EXERCISE:
Could you set down exactly the lines in the records below between the line holding "the ZrSeS/hafnium diselenide" and the line holding "- tetragonal HfO2", inclusive?

DATA SUPPLIED:
[Start of Attachment]

First-principles data

the ZrSeS/hafnium diselenide vdW heterojunction was studied in r²SCAN+rVV10 with HSE06 band edges (remark: this method failed a lab check: barrier for holes), where its VBM of HfSe2 relative to ZrSeS equals 0.357 eV.
molybdenum diselenide (0001) (P63/mmc) on an AlInP2(112) (P-4m2) [zincblende (110)] substrate was studied in r²SCAN+rVV10, where its work of separation equals 0.27 J m⁻², its shortest distance across the interface equals 3.42 angstrom and its dipole-induced potential shift at the interface equals -0.07 eV.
Within PET-MAD-S 1.6 (machine-learned potential), Zr4Hf4C3N5 (space group #8) is found to have a bulk modulus B of 209 GPa.
tungsten molybdenum nitride (WMoN2) (space group #156) (P3m1 ordering, 6% unlike pairs) was studied in GGA-PBEsol, where its electronic density of states near the Fermi level (within about 0.4 eV) equals 0.368 states/eV per atom and its configurational energy relative to the ordered P3m1 structure containing 12% unlike pairs equals 2.850 meV/atom.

DFT results

- trigonal V2NbB2C [P-3m1]: MACE-MPA-0 (machine-learned potential) isotropic shear modulus μ (Hill approximation) 153.3 GPa, VRH Young's modulus 389.4 GPa, elastic tensor component C11 464.5 GPa, elastic tensor component C12 173.1 GPa, elastic tensor component C13 206.7 GPa, elastic tensor component C33 436.4 GPa
- tetragonal HfO2 [P4_2/nmc], F atom occupying an O lattice site, 6.25% F doping: PBE unit cell dimension a 3.606 Å, lattice parameter c 5.203 Å, average distance from the impurity site to the 2 nearest atoms 2.133 Å, ΔV_atom/V_atom 0.482 %
- LaI [P63/mmc], (11-20) surface, 9.9 Å film: PBEsol density of states within about 0.2 eV of the Fermi energy 0.820 states/eV per atom
- monoclinic Te5Se(100) surface [P2], 5.8 Å thick film: PBE+D3 calculated E_g (direct) 0.670 eV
Simulation summary

r2SCAN gives ScNbC2 (space group R-3m) (on the lattice of TiNbC2) a ρ0 × λ (∥ c) of 25.64 10⁻¹⁶ Ω m².

r²SCAN+D3(BJ) predicts that hexagonal magnesium diboride has a ρ0 × λ (∥ c) of 10.54 10⁻¹⁶ Ω m².

PBEsol predicts that the lanthanum titanium platinum germanide LaTiPt₂Ge₂ (space group P3̄m1, No. 164) (at the lattice parameters of LaScPt₂Ge₂) has a ρ0 × λ (∥ c) of 14.69 10⁻¹⁶ Ω m².

r2SCAN predicts that intermetallic SrTaIr₂Al (space group I4̄m2, No. 119) (at the lattice parameters of SrHfIr₂Al) has a ρ0 × λ (∥ c) of 19.95 10⁻¹⁶ Ω m².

DFT results

compound  case  theory  surface-normal KE of OH at 6.45 fs [eV]  surface-normal KE of OH at 13.8 fs [eV]  surface-normal KE of OH at 22.34 fs [eV]  surface-normal KE of OH at 31.34 fs [eV]  surface-normal KE of OH at 41.84 fs [eV]  surface-normal KE of OH at 53.84 fs [eV]
hydroxylated monoclinic HfO2(-111), with 2.3 terminal OH and 2.3 bridging OH per nm²  recoil ejection of OH from the surface, kick along the outward normal to the group OH as a whole, which has 1 O-Hf bond to the surface and whose O lies 0.57 Å below the highest atom, 1.31 nm² cell at 0 K, one trajectory after a recoil of 6.542 eV  r2SCAN molecular dynamics  5.37  3.87  2.79  2.13  1.65  1.37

[End of Attachment]

EXERCISE RESPONSE:
the ZrSeS/hafnium diselenide vdW heterojunction was studied in r²SCAN+rVV10 with HSE06 band edges (remark: this method failed a lab check: barrier for holes), where its VBM of HfSe2 relative to ZrSeS equals 0.357 eV.
molybdenum diselenide (0001) (P63/mmc) on an AlInP2(112) (P-4m2) [zincblende (110)] substrate was studied in r²SCAN+rVV10, where its work of separation equals 0.27 J m⁻², its shortest distance across the interface equals 3.42 angstrom and its dipole-induced potential shift at the interface equals -0.07 eV.
Within PET-MAD-S 1.6 (machine-learned potential), Zr4Hf4C3N5 (space group #8) is found to have a bulk modulus B of 209 GPa.
tungsten molybdenum nitride (WMoN2) (space group #156) (P3m1 ordering, 6% unlike pairs) was studied in GGA-PBEsol, where its electronic density of states near the Fermi level (within about 0.4 eV) equals 0.368 states/eV per atom and its configurational energy relative to the ordered P3m1 structure containing 12% unlike pairs equals 2.850 meV/atom.

DFT results

- trigonal V2NbB2C [P-3m1]: MACE-MPA-0 (machine-learned potential) isotropic shear modulus μ (Hill approximation) 153.3 GPa, VRH Young's modulus 389.4 GPa, elastic tensor component C11 464.5 GPa, elastic tensor component C12 173.1 GPa, elastic tensor component C13 206.7 GPa, elastic tensor component C33 436.4 GPa
- tetragonal HfO2 [P4_2/nmc], F atom occupying an O lattice site, 6.25% F doping: PBE unit cell dimension a 3.606 Å, lattice parameter c 5.203 Å, average distance from the impurity site to the 2 nearest atoms 2.133 Å, ΔV_atom/V_atom 0.482 %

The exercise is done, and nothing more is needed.